- TASK ITEM
Reproduce, from the lines below, exactly the stretch that begins at the line containing "- VCoSi on ZnO(0001): ML-r2SCAN" and ends at the line containing "- Ag (100) [Fm3̄m]/MoSe₂", both included.

======== DATASET RECORDS ========

- Tl₂HfF₆ (331) (Fm3̄m), from the bulk band edges: ML-r2SCAN+U ionization energy 7.75 eV
- VCoSi on ZnO(0001): ML-r2SCAN with HSE06 band edges (remark: this method failed a lab check) electron barrier -0.66 eV
- TiYO₃ (011̄8) (R3̄): ML-RPBE adsorption energy of N by RPBE -0.80 eV
- AuAl₂/Ga₂AsSb (001) metal-semiconductor junction: ML-r2SCAN interface energy 0.77 J/m²
- InAl2Sb3 (Cc), Pd on In's site: ML-HSE06 (remark: further charges may be stable) transition level above valence band (0/-1) 0.40 eV
- Bi₃SbSe₆ (R3̄m), missing Bi atom, in the growth that favours it most: ML-r2SCAN+rVV10 with HSE06 band edges (remark: further charges may be stable) formation energy with Fermi level in mid gap 0.87 eV
- Ga₂O₃ (011̄2) [R3̄c]/CdTiP₂ (110) [I4̄2d]: ML-r2SCAN+rVV10 (remark: this method failed a lab check) work of separation 1.42 J/m²
- Pd(Ba) alloy at 650 K: ML-r2SCAN free energy of segregation to grain boundaries -1.42 eV
- MgAg (Cmcm): ML-r2SCAN phonon-limited resistivity at 300 K 4.63 μΩ cm
- amorphous Si81Al19 oxynitride with 19% N: ML-HSE06 (remark: a learned potential made the glass) estimated gap with tail states 5.06 eV
- Yb₂SnGe₂ (301) (P4/mbm): ML-r2SCAN adsorption energy of F by r2SCAN -2.44 eV
- a-ZrO₂ covered by ReTa: ML-r2SCAN (remark: a learned potential made the glass) unrelaxed work of separation 3.64 J/m²
- Ag (100) [Fm3̄m]/MoSe₂ (0001) [P6₃/mmc]: ML-r2SCAN+rVV10 (remark: this method failed a lab check) work of separation 0.76 J/m²
- Ge₂(AlO₃)Br (P321), missing O atom, in the growth that favours it most: ML-r2SCAN with HSE06 band edges (remark: further charges may be stable) formation energy with Fermi level in mid gap 2.12 eV
- CsLu(O₂)₂ (101) (I4₁/a): ML-r2SCAN+rVV10 surface energy 0.46 J/m²
- IrTe₂ contact to monolayer PdS₂: ML-r2SCAN+rVV10 with HSE06 band edges (remark: this method failed a lab check) electron barrier 0.95 eV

# Machine-learning estimates (not simulated directly)

| formula | symmetry | case | functional | remark | result |
|---|---|---|---|---|---|
| MgS/Al0.875Ga0.125As0.625P0.375 on GaAs(001) | - | - | ML-HSE06 with spin–orbit coupling | this method failed a lab check | electron barrier from the first layer into the second -0.4 eV |
| ZrPd3/c-BN(110) Schottky contact | - | - | ML-r²SCAN | - | interface energy 3.8 J/m² |
| amorphous Al56Zr33Cu7Y4 oxide | - | - | ML-r²SCAN with HSE06's shift | a learned potential made the glass; this method failed a lab check | estimated Tauc gap 5.0 eV |
| CaMnF6 | R-3 | - | ML-r²SCAN | - | electronic permittivity 2.4 |
| Ge0.875Sn0.125/Si0.875Ge0.125 on GaAs(110) | - | - | ML-HSE06 with spin–orbit coupling | this method failed a lab check | hole barrier from the first layer into the second 0.8 eV |
| Ag3BiTe4 | P-1 | (1-10) face | ML-r²SCAN | - | ionization potential 4.9 eV |
| glassy 72.3MgO·23GeO2·4.7Sc2O3 | - | - | ML-r²SCAN | a learned potential made the glass | formation energy -2.7 eV/atom |
| Mo3ReAsTe7 | C2/c | substitutional Co on the Re site | ML-HSE06 | further charges may be stable | transition level above valence band (0/-1) 0.4 eV |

========

- TASK SOLUTION
- VCoSi on ZnO(0001): ML-r2SCAN with HSE06 band edges (remark: this method failed a lab check) electron barrier -0.66 eV
- TiYO₃ (011̄8) (R3̄): ML-RPBE adsorption energy of N by RPBE -0.80 eV
- AuAl₂/Ga₂AsSb (001) metal-semiconductor junction: ML-r2SCAN interface energy 0.77 J/m²
- InAl2Sb3 (Cc), Pd on In's site: ML-HSE06 (remark: further charges may be stable) transition level above valence band (0/-1) 0.40 eV
- Bi₃SbSe₆ (R3̄m), missing Bi atom, in the growth that favours it most: ML-r2SCAN+rVV10 with HSE06 band edges (remark: further charges may be stable) formation energy with Fermi level in mid gap 0.87 eV
- Ga₂O₃ (011̄2) [R3̄c]/CdTiP₂ (110) [I4̄2d]: ML-r2SCAN+rVV10 (remark: this method failed a lab check) work of separation 1.42 J/m²
- Pd(Ba) alloy at 650 K: ML-r2SCAN free energy of segregation to grain boundaries -1.42 eV
- MgAg (Cmcm): ML-r2SCAN phonon-limited resistivity at 300 K 4.63 μΩ cm
- amorphous Si81Al19 oxynitride with 19% N: ML-HSE06 (remark: a learned potential made the glass) estimated gap with tail states 5.06 eV
- Yb₂SnGe₂ (301) (P4/mbm): ML-r2SCAN adsorption energy of F by r2SCAN -2.44 eV
- a-ZrO₂ covered by ReTa: ML-r2SCAN (remark: a learned potential made the glass) unrelaxed work of separation 3.64 J/m²
- Ag (100) [Fm3̄m]/MoSe₂ (0001) [P6₃/mmc]: ML-r2SCAN+rVV10 (remark: this method failed a lab check) work of separation 0.76 J/m²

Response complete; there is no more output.